Try it: Output only the stretch of the listing that starts at the line containing "functional: ML-r2SCAN with HSE06's shift" and ends at the line containing "BaY2InGa [P4/nmm]; ML-DFT-r2SCAN;", reproduced exactly with both ends.

Recorded data below:

Ga2Sr6As2Se5 (P6_3/mmc, No. 194)
functional: ML-r2SCAN
electronic contribution to the dielectric constant from r2SCAN: 6.66

Ge2SiO6 (11-1) (C2/c, No. 15), from the bulk band edges
functional: ML-r2SCAN+U
E_vac − E_VBM: 8.85 eV

Tl2TcI2Br4 (C2/m), neutral Br vacancy, Br-rich
functional: ML-r2SCAN+rVV10
E_f: 1.97 eV

ThNi2As2 (P4/nmm), (001) surface
functional: an ML model of the study of adsorption in HSE06+D4 (starting from r2SCAN's structures)
E_ads of H2O (HSE06+D4): -0.84 eV

MnNiO3 (R-3)
functional: ML-HSE06
estimated bandgap: 3.15 eV

Pnma GdAlO3(110) with a P4_2/mnm MgF2(100) overlayer
functional: ML-r2SCAN+rVV10
remark: this method failed a lab check
interfacial work of separation: 1.71 J m⁻²

Sn3Ir3Ge4 (Im-3m, No. 229)
functional: ML-r2SCAN
shear modulus G: 84 GPa

Ba3Li14Si8Hg7O29 (13-1) (C2/m, No. 12)
functional: ML-r2SCAN+rVV10
E_vac − E_VBM: 5.14 eV

Al3BiSe3 (R-3m, No. 166)
functional: ML-HSE06
estimated bandgap: 1.35 eV

Cd2Sn2As3P (C2)
functional: ML-r2SCAN+rVV10
m_h*: 0.35 m_0

SnNiY (100) (Pnma, No. 62)
functional: ML-r2SCAN
vacuum work function: 2.56 eV

Cr2AlYO6 (R3, No. 146)
functional: ML-r2SCAN+U
bulk elastic modulus: 206 GPa

Ta0.63Ti0.32Sc0.05O2.29 glass
functional: ML-r2SCAN with HSE06's shift
remark: a learned potential made the glass; this method failed a lab check
estimated optical gap E_opt from Tauc extrapolation: 4.34 eV

Ag2La2Te3S (C2), S vacancy
functional: ML-r2SCAN+rVV10 with HSE06 band edges
remark: further charges may be stable
(0/-1) CTL above the VBM: 1.34 eV

LiZnSCl (R3m)
functional: ML-HSE06
estimated bandgap: 4.03 eV

silicon-carbon-hydrogen glass (18 at.% Si, 48 at.% C and 34 at.% H, 2.285 g/cc)
functional: ML-r2SCAN+rVV10
remark: a learned potential made the glass
formation energy: 0.19 eV/atom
ErIr3B2 [P-6]; ML-DFT-r2SCAN; vt 2.8 km s⁻¹
La5Sn10Ir2Pt2 [P4/mbm]; ML-DFT-r2SCAN; vt 2.0 km s⁻¹
YGa5 [P-62m]; ML-DFT-r2SCAN; vt 2.0 km s⁻¹
Y9Mg3Ga6Ni20Ag2 [R-3m]; ML-DFT-r2SCAN; vt 2.7 km s⁻¹
Ti3FeAsS2O13 [C2/m]; ML-r²SCAN+U; vt 3.5 km s⁻¹
BaY2InGa [P4/nmm]; ML-DFT-r2SCAN; vt 1.9 km s⁻¹
W2RhIr [Pmmm]; ML-DFT-r2SCAN; vt 3.2 km s⁻¹
SrTa2Sn [P63/mmc]; ML-DFT-r2SCAN; vt 2.0 km s⁻¹
Ti3NiC [Cmcm]; ML-DFT-r2SCAN; vt 4.0 km s⁻¹
ScPd4Al3 [R-3m]; ML-DFT-r2SCAN; vt 2.5 km s⁻¹
BaGa2GeTe2S4 [P21/c]; ML-r²SCAN+rVV10; vt 1.8 km s⁻¹
CaMgPt2Si2 [P-3m1]; ML-DFT-r2SCAN; vt 2.5 km s⁻¹
Zr4InN2S [P-6m2]; ML-DFT-r2SCAN; vt 3.7 km s⁻¹
NbFeRuPt6W3 [P-42m]; ML-DFT-r2SCAN; vt 2.7 km s⁻¹
K2Co2GeSe4 [Fddd]; ML-r²SCAN+rVV10; vt 1.7 km s⁻¹
BaCdSn [P-62m]; ML-DFT-r2SCAN; vt 1.9 km s⁻¹
Sm2TeSi2 [R-3m]; ML-r²SCAN+rVV10; vt 2.4 km s⁻¹
La2NiBi [Pnma]; ML-r²SCAN+rVV10; vt 1.9 km s⁻¹
La2CuScO6 [P21/c]; ML-r²SCAN+U; vt 3.5 km s⁻¹
YMgB2 [Pnma]; ML-DFT-r2SCAN; vt 4.6 km s⁻¹
MgMnSb [P4/nmm]; ML-DFT-r2SCAN; vt 2.3 km s⁻¹
BaCaSc2Ag2 [P-3m1]; ML-DFT-r2SCAN; vt 1.7 km s⁻¹
Cu2SbFe [P4/mmm]; ML-DFT-r2SCAN; vt 2.1 km s⁻¹
SrAg3Ge [I4mm]; ML-DFT-r2SCAN; vt 1.5 km s⁻¹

1. MoTc2Ge (P63mc), neutral Ge vacancy, Ge-rich: ML-r2SCAN energy of formation 1.9 eV
2. Al$_4$Ni$_2$N$_9$ (P$\bar{3}$c1), Al and Ni on each other's sites, charge: 0: ML-r2SCAN site-exchange energy for two neighboring atoms 0.1 eV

End of Recorded data.

The completed task:
functional: ML-r2SCAN with HSE06's shift
remark: a learned potential made the glass; this method failed a lab check
estimated optical gap E_opt from Tauc extrapolation: 4.34 eV

Ag2La2Te3S (C2), S vacancy
functional: ML-r2SCAN+rVV10 with HSE06 band edges
remark: further charges may be stable
(0/-1) CTL above the VBM: 1.34 eV

LiZnSCl (R3m)
functional: ML-HSE06
estimated bandgap: 4.03 eV

silicon-carbon-hydrogen glass (18 at.% Si, 48 at.% C and 34 at.% H, 2.285 g/cc)
functional: ML-r2SCAN+rVV10
remark: a learned potential made the glass
formation energy: 0.19 eV/atom
ErIr3B2 [P-6]; ML-DFT-r2SCAN; vt 2.8 km s⁻¹
La5Sn10Ir2Pt2 [P4/mbm]; ML-DFT-r2SCAN; vt 2.0 km s⁻¹
YGa5 [P-62m]; ML-DFT-r2SCAN; vt 2.0 km s⁻¹
Y9Mg3Ga6Ni20Ag2 [R-3m]; ML-DFT-r2SCAN; vt 2.7 km s⁻¹
Ti3FeAsS2O13 [C2/m]; ML-r²SCAN+U; vt 3.5 km s⁻¹
BaY2InGa [P4/nmm]; ML-DFT-r2SCAN; vt 1.9 km s⁻¹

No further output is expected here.